- **ACTIVITY**:
Each line from the one containing "We ran ML-r2SCAN+rVV10 on Rb8Bi2Te" through the final line of the records is to be repeated exactly, with no additions.

SUPPLIED DATA START

Formula & Space group & Case & Method & Result \\
\hline
Na$_{2}$MgSc$_{2}$Te$_{5}$ & #156 & temperature: 300 & ML-r2SCAN+rVV10 & average lattice thermal conductivity κ$_{L}$ at 300 K without isotope scattering (Boltzmann transport equation, r2SCAN) 1.60 W m-1 K-1 \\
Ag2ScTlTe4 & I-4 & at 300 K & ML-r2SCAN+rVV10 & isotopically pure lattice thermal conductivity 0.50 W m-1 K-1 \\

Task: estimate the ML-r²SCAN+U on a learned potential's paths result for O vacancy migration in K3Mo(PO4)2 (space group P-3m1) (ion charge: 2, path: the easiest).
Answer: diffusion energy barrier 0.73 eV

A fitted model's guesses for possibly hypothetical materials (not simulated directly).

According to ML-r2SCAN meta-GGA, the (201) surface of Zn2O(NO3)2 [Pa-3] has a surface energy of 0.25 J/m².
According to ML-r²SCAN+rVV10, hexagonal AlN(101̄0) on cubic AuZn(100) (remark: this method failed a lab check) has a work of separation of 2.13 J/m².
According to ML-r²SCAN+rVV10 with HSE06 band edges, monolayer HfS2 on Tl(0001) (remark: this method failed a lab check) has an electron barrier of 0.23 eV.
At the ML-r²SCAN+rVV10 level, Pm-3m SrMg(110) on Pnma SrCaGe(101) (remark: this method failed a lab check) shows a work of separation of 1.03 J/m².
According to ML-r²SCAN with HSE06 band edges, a Li_Mg center in Mg₂ZnO₃ [P3̄m1, no. 164] (growth conditions most conducive to defect formation) (remark: further charges may be stable) has a formation energy with Fermi level in mid gap of -0.44 eV.
At the ML-r2SCAN meta-GGA level, Sr14CoAg7Ge22 [Pnnm] shows an estimated band gap of 0.00 eV.
At the ML-r2SCAN meta-GGA level, NbPd₂In [Pmmn, no. 59] shows a shear modulus of 42.8 GPa.
At the ML-r²SCAN+U level, NiTi11O24 [Pmma] shows a hole mass of 2.39 m_e.
According to ML-r²SCAN+rVV10, glassy 49La₂O₃·27Al₂O₃·24Ta₂O₅ (remark: a learned potential made the glass) has a formation energy of -3.49 eV/atom.
At the ML-r2SCAN meta-GGA level, Eu/diamond(001) shows an interface energy of 3.05 J/m².
According to ML-r²SCAN+rVV10 with HSE06 band edges, hexagonal PbI₂(0001) [4H polytype] on a tetragonal Ba₄Sb₂O(001) substrate, fit 2 has a valence offset (film less substrate) of -2.52 eV.
At the ML-r2SCAN meta-GGA level, a-SiO₂/a-HfO₂ (oxide layer: 50% Mo + 50% Sc) (remark: a learned potential made the glass; this method failed a lab check; the HfO2 is largely crystalline) shows a threshold shift of -0.162 V.
According to ML-r²SCAN+rVV10, amorphous Si78Ni22 oxynitride with 50% N (remark: a learned potential made the glass) has a formation energy of -1.77 eV/atom.
At the ML-r²SCAN+rVV10 level, Ho₂SnI₂(0001) [P3̄m1, no. 164] (remark: 4f levels left out) shows an ionization potential of 4.20 eV.
According to ML-r2SCAN meta-GGA, BaNi₅Ga₃ [P6₃/mmc, no. 194] has a shear modulus of 41.2 GPa.
According to ML-r2SCAN meta-GGA, Bi₂CO [P4̄m2, no. 115] has an estimated band gap of 0.00 eV.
Q: What does ML-r2SCAN+rVV10 shifted to the HSE06 gap give for C4H5N2O3Bi [P21/c]?
A: The Abbe number is 24.

Q: What does ML-r2SCAN+rVV10 shifted to the HSE06 gap give for Si15H8OI4 [No. 40]?
A: The Abbe number is 7.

# Learned estimates of DFT results for materials that may not exist (not calculations)

ML-r2SCAN+rVV10 shifted to the HSE06 gap run on orthorhombic Sr₂ZnAsP (Cmc2₁) finished: optical birefringence at 589 nm = 0.15
ML-r2SCAN shifted to the HSE06 gap run on RbCs2CrF6 (P21/c) finished: optical birefringence at 589 nm = 0.0020
ML-r2SCAN+rVV10 shifted to the HSE06 gap run on monoclinic Fr₃Tl₃I₂Cl₄ (C2) finished: optical birefringence at 589 nm = 0.05
ML-r2SCAN shifted to the HSE06 gap + spin-orbit coupling run on orthorhombic Na₂BiAcF₈ (Pmmm) finished: optical birefringence at 589 nm = 0.020
ML-r2SCAN shifted to the HSE06 gap run on CaSiHgPF11 (Pma2) finished: optical birefringence at 589 nm = 0.05
ML-r2SCAN+rVV10 shifted to the HSE06 gap run on triclinic C₁₃H₁₄TiN₄O₂S (P-1) finished: optical birefringence at 589 nm = 0.4
ML-r2SCAN+rVV10 shifted to the HSE06 gap run on orthorhombic Sr₃SnSe₄ (Pmn2₁) finished: optical birefringence at 589 nm = 0.4
ML-r2SCAN shifted to the HSE06 gap run on orthorhombic RbLi₂(NH₂)₃ (Cmcm) finished: optical birefringence at 589 nm = 0.06
ML-r2SCAN+U shifted to the HSE06 gap run on triclinic Y₃GeF₆ (P-1) finished: optical birefringence at 589 nm = 1.1
ML-r2SCAN shifted to the HSE06 gap run on rhombohedral MgFe₂TiO₆ (R3) finished: optical birefringence at 589 nm = 0.09
ML-r2SCAN+rVV10 shifted to the HSE06 gap run on K3Ag3HgCl8 (R-3m) finished: optical birefringence at 589 nm = 0.022
ML-r2SCAN+rVV10 shifted to the HSE06 gap run on Rb5CuI4 (I4/mmm) finished: optical birefringence at 589 nm = 0.05
ML-r2SCAN+rVV10 shifted to the HSE06 gap run on monoclinic C₆H₁₄N₄ (P2₁/c) finished: optical birefringence at 589 nm = 0.14
ML-r2SCAN shifted to the HSE06 gap run on tetragonal RbK₂AsO₄ (I-42m) finished: optical birefringence at 589 nm = 0.005
ML-r2SCAN+rVV10 shifted to the HSE06 gap run on Mg3GeSbN5 (P21/c) finished: optical birefringence at 589 nm = 0.08
ML-r2SCAN shifted to the HSE06 gap run on KGaMo2O8 (C2/c) finished: optical birefringence at 589 nm = 0.03
ML-r2SCAN+rVV10 shifted to the HSE06 gap run on triclinic B₁₄H₁₄MgN (P-1) finished: optical birefringence at 589 nm = 0.06
ML-r2SCAN shifted to the HSE06 gap run on tetragonal K₆BaO₄ (P4₂/nmc) finished: optical birefringence at 589 nm = 0.013
ML-r2SCAN shifted to the HSE06 gap run on monoclinic Na₂Ga(CO₃)(PO₄) (P2₁/m) finished: optical birefringence at 589 nm = 0.07
ML-r2SCAN shifted to the HSE06 gap run on HoY3Ti4O14 (C2/c) finished: optical birefringence at 589 nm = 0.04
ML-r2SCAN+rVV10 shifted to the HSE06 gap run on monoclinic C₁₁Br₁₂NO₅P (P2₁) finished: optical birefringence at 589 nm = 0.21
ML-r2SCAN+rVV10 shifted to the HSE06 gap run on KBiAs2Se7 (P21/c) finished: optical birefringence at 589 nm = 0.4
ML-r2SCAN shifted to the HSE06 gap run on monoclinic LaCuMnSe₃ (P2₁/m) finished: optical birefringence at 589 nm = 0.21
ML-r2SCAN shifted to the HSE06 gap run on rhombohedral MgSnF₆ (R-3) finished: optical birefringence at 589 nm = 0.003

Q: What does ML-r2SCAN+rVV10 give for tetragonal K3Ca2USe6 (P42/m, #84)?
A: The energy separation to the next valence band of the same spin is 0.056 eV.

Task: estimate the ML-r2SCAN result for monoclinic LiUClF4 (C2/m, #12).
Answer: energy separation to the next valence band of the same spin 0.021 eV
Values estimated by a neural network for real and hypothetical materials (not first-principles results):

When BaNiTeSe6 (P312) is calculated with ML-r2SCAN+U, the hole eff. mass is 1.82 m0.
We ran ML-r2SCAN+rVV10 on Sc3Tl4In2Br15 (Cc) and found that its hole eff. mass is 3.7 m0.
When Si2As2Rh2Se5 (P6122) is calculated with ML-r2SCAN+rVV10, the hole eff. mass is 0.88 m0.
We ran ML-r2SCAN+rVV10 on Rb3Ba2Cl7 (I4/mmm) and found that its hole eff. mass is 5.3 m0.
We ran ML-r2SCAN+rVV10 on VOF3 (Pnma) and found that its hole eff. mass is 10.0 m0.
When Ge4H4Se3S9 (Pna21) is calculated with ML-r2SCAN+rVV10, the hole eff. mass is 3.6 m0.
When SrAc2S4 (I-4m2) is calculated with ML-r2SCAN+rVV10, without spin-orbit coupling, averaged at 300 K, over all directions, the avg. m_h* is 1.16 m0.
When Pu3Mg6Al4H4N8O4 (P-1) is calculated with ML-r2SCAN+rVV10, the hole eff. mass is 8.2 m0.
When CsV2O5 (C2/m) is calculated with ML-r2SCAN+U, the hole eff. mass is 7.1 m0.
When Mg2SiS8O28 (P21/c) is calculated with ML-r2SCAN meta-GGA, the hole eff. mass is 17.8 m0.
We ran ML-r2SCAN meta-GGA on Ra2CdAg18F24 (R-3) and found that its hole eff. mass is 9.0 m0.
When IrTe6Cl3 (R-3c) is calculated with ML-r2SCAN+rVV10, the hole eff. mass is 0.91 m0.
We ran ML-r2SCAN+rVV10 on C10H14CuO4 (P21/c) and found that its hole eff. mass is 14.7 m0.
When KCO2 (P3121) is calculated with ML-r2SCAN meta-GGA, the hole eff. mass is 8.5 m0.
We ran ML-r2SCAN, averaged at 300 K, over all directions on Mg4CdS5 (R3m) and found that its avg. m_h* is 1.50 m0.
We ran ML-r2SCAN meta-GGA on BaZnAgIO8 (F222) and found that its hole eff. mass is 6.8 m0.
When Cs2Na3Cl5 (C2/m) is calculated with ML-r2SCAN+rVV10, the hole eff. mass is 3.8 m0.
We ran ML-r2SCAN meta-GGA on KLiPdCl6 (P312) and found that its hole eff. mass is 8.3 m0.
When Mg3AlZn6Ga2N9 (Cm) is calculated with ML-r2SCAN meta-GGA, the hole eff. mass is 1.30 m0.
We ran ML-r2SCAN+U on Dy3Nb2B3O14 (Cm) and found that its hole eff. mass is 4.6 m0.
When CsCuNpS3 (Cmcm) is calculated with ML-r2SCAN+rVV10, the hole eff. mass is 2.91 m0.
When Li2FeSnSe4 (P1) is calculated with ML-r2SCAN+rVV10, the hole eff. mass is 8.7 m0.
We ran ML-r2SCAN meta-GGA on stannite Cu2CoGeS4 and found that its hole eff. mass is 1.15 m0.
We ran ML-r2SCAN+rVV10 on Fr2Li5Si3S12Cl2 (C2/m) and found that its hole eff. mass is 4.1 m0.
We ran ML-r2SCAN+rVV10 on C7H8Cl3N (P21/c) and found that its hole eff. mass is 6.9 m0.
When HgAlClO6 (P-31c) is calculated with ML-r2SCAN meta-GGA, the hole eff. mass is 1.87 m0.
We ran ML-r2SCAN+rVV10 on Rb8Bi2Te (Immm) and found that its hole eff. mass is 2.21 m0.
When Cu3Te4Pb3O15 (P-1) is calculated with ML-r2SCAN+rVV10, the hole eff. mass is 11.3 m0.
When NaFe3Br9Cl2 (P4/m) is calculated with ML-r2SCAN+U+rVV10, the hole eff. mass is 4.5 m0.
When Li2BiSbS4 (R-3m) is calculated with ML-r2SCAN+rVV10, the hole eff. mass is 0.67 m0.
When CsAg (Fm-3m) is calculated with ML-r2SCAN meta-GGA, the hole eff. mass is 0.72 m0.
We ran ML-r2SCAN+rVV10 on Mg3V2O5(OH)4 (P63cm) and found that its hole eff. mass is 10.3 m0.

SUPPLIED DATA END

- **SOLUTION BELOW**:
We ran ML-r2SCAN+rVV10 on Rb8Bi2Te (Immm) and found that its hole eff. mass is 2.21 m0.
When Cu3Te4Pb3O15 (P-1) is calculated with ML-r2SCAN+rVV10, the hole eff. mass is 11.3 m0.
When NaFe3Br9Cl2 (P4/m) is calculated with ML-r2SCAN+U+rVV10, the hole eff. mass is 4.5 m0.
When Li2BiSbS4 (R-3m) is calculated with ML-r2SCAN+rVV10, the hole eff. mass is 0.67 m0.
When CsAg (Fm-3m) is calculated with ML-r2SCAN meta-GGA, the hole eff. mass is 0.72 m0.
We ran ML-r2SCAN+rVV10 on Mg3V2O5(OH)4 (P63cm) and found that its hole eff. mass is 10.3 m0.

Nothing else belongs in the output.